● WORK REQUIRED
In the entries that follow, the lines from the one with "O -2.397 3.63 17.617" through the one with "O 0.198 1.742 21.889" are the ones to write out, exactly and with both ends included. Nothing else should appear.

START DATA RECORDS

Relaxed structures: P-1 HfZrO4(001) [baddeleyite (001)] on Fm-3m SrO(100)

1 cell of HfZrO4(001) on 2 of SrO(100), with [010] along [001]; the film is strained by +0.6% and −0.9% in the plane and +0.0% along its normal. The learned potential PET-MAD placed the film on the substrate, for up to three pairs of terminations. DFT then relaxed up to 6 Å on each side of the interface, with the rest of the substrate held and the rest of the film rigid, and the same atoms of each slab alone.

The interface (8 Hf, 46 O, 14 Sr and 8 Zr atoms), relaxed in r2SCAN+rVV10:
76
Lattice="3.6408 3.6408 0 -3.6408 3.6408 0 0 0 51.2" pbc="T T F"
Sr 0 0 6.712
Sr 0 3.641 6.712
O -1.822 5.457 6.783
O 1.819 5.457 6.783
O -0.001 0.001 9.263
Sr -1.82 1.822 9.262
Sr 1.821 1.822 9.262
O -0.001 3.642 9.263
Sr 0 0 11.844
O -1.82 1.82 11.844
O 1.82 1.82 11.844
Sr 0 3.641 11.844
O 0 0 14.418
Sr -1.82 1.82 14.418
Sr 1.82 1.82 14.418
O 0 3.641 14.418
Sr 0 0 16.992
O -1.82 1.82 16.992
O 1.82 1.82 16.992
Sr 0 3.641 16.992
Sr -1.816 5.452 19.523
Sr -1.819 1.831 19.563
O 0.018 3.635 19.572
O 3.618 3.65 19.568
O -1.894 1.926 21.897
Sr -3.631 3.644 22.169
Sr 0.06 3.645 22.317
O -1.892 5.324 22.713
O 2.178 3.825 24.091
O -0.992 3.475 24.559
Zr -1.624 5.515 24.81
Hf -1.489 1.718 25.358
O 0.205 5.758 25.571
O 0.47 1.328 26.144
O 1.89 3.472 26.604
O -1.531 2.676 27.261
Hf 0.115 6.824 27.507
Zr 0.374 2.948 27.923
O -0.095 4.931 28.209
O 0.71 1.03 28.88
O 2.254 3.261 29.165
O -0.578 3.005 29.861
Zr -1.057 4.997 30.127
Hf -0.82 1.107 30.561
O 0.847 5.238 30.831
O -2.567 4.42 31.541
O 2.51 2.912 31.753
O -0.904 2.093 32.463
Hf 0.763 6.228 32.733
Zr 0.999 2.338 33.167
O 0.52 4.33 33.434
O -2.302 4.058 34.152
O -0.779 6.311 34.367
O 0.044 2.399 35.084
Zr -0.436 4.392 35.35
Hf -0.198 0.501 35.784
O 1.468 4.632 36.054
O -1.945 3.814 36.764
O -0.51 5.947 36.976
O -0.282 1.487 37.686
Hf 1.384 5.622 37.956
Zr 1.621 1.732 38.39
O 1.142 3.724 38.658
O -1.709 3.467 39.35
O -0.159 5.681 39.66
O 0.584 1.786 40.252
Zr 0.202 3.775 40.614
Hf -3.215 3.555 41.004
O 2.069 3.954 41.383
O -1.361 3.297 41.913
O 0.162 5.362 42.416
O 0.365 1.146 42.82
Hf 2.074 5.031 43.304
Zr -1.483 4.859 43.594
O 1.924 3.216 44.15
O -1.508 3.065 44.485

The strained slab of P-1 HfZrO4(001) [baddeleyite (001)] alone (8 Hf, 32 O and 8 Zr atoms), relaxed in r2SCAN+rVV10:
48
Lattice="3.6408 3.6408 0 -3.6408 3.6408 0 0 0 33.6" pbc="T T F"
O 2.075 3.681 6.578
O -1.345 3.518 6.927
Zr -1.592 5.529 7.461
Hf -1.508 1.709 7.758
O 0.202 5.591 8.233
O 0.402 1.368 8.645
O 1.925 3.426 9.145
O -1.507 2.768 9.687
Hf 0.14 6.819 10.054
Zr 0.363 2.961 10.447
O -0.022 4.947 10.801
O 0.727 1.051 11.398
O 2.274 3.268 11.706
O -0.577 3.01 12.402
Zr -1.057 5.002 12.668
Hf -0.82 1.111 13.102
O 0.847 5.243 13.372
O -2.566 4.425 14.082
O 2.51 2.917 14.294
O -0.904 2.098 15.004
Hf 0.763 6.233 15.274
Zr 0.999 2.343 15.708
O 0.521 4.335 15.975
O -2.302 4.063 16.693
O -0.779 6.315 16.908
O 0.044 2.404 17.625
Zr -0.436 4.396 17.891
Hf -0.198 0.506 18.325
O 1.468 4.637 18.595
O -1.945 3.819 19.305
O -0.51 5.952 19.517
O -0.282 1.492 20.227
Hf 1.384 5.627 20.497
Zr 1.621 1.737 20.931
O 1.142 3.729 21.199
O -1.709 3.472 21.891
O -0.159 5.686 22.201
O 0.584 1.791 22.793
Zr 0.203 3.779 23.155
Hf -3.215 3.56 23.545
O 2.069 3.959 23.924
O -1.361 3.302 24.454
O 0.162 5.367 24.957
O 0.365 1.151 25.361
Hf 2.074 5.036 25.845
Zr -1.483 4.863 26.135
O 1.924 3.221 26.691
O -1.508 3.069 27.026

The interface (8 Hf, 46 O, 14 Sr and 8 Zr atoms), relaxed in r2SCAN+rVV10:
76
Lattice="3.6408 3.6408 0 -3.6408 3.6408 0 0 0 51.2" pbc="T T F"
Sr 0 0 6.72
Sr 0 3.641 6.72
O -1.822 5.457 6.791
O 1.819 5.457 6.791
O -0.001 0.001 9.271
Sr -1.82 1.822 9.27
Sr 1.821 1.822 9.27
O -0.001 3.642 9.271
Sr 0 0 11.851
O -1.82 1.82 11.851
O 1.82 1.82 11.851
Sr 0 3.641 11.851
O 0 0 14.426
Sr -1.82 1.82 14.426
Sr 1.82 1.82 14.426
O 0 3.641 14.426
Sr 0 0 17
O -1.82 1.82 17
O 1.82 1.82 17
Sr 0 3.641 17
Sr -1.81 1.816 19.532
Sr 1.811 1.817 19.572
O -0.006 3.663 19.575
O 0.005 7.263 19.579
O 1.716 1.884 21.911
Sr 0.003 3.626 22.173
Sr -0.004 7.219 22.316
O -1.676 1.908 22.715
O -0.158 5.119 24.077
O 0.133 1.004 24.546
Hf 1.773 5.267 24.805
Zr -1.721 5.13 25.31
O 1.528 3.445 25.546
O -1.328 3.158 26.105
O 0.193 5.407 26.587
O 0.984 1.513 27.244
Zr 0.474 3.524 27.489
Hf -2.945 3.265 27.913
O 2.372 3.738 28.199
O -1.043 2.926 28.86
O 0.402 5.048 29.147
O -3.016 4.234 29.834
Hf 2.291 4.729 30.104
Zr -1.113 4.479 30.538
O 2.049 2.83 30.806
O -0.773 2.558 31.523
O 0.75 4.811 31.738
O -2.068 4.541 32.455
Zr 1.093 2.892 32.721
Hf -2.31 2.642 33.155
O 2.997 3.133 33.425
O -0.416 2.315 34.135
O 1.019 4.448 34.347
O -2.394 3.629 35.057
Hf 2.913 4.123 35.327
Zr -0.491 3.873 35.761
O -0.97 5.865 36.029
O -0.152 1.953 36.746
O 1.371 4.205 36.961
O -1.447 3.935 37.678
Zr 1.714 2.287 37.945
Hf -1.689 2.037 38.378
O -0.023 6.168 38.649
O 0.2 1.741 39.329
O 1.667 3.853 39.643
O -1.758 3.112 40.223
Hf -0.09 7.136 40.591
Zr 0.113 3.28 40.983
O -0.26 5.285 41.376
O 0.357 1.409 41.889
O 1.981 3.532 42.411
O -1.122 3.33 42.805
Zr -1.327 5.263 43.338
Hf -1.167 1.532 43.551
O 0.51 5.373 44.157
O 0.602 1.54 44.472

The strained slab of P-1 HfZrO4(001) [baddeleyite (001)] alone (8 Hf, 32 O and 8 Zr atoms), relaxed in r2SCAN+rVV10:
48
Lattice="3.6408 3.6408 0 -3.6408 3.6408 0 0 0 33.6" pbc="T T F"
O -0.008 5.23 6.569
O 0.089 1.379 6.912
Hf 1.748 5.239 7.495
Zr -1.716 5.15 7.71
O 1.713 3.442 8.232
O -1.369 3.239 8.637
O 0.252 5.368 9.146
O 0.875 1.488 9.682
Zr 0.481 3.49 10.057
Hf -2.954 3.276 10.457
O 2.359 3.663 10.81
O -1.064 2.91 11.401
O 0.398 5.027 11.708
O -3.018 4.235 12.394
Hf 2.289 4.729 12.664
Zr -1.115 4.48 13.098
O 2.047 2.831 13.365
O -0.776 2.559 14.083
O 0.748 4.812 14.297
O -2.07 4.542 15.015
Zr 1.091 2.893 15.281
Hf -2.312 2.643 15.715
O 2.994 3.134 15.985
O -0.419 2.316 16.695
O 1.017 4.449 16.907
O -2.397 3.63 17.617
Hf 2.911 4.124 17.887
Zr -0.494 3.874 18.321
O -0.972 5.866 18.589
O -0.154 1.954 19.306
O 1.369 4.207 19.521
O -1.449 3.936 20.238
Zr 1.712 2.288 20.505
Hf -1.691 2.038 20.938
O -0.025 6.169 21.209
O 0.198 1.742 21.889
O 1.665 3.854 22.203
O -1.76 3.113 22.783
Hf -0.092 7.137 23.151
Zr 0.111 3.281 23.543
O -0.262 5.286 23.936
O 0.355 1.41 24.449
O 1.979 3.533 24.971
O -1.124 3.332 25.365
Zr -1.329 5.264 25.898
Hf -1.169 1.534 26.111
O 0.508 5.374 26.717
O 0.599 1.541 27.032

END DATA RECORDS

● TASK RESULT
O -2.397 3.63 17.617
Hf 2.911 4.124 17.887
Zr -0.494 3.874 18.321
O -0.972 5.866 18.589
O -0.154 1.954 19.306
O 1.369 4.207 19.521
O -1.449 3.936 20.238
Zr 1.712 2.288 20.505
Hf -1.691 2.038 20.938
O -0.025 6.169 21.209
O 0.198 1.742 21.889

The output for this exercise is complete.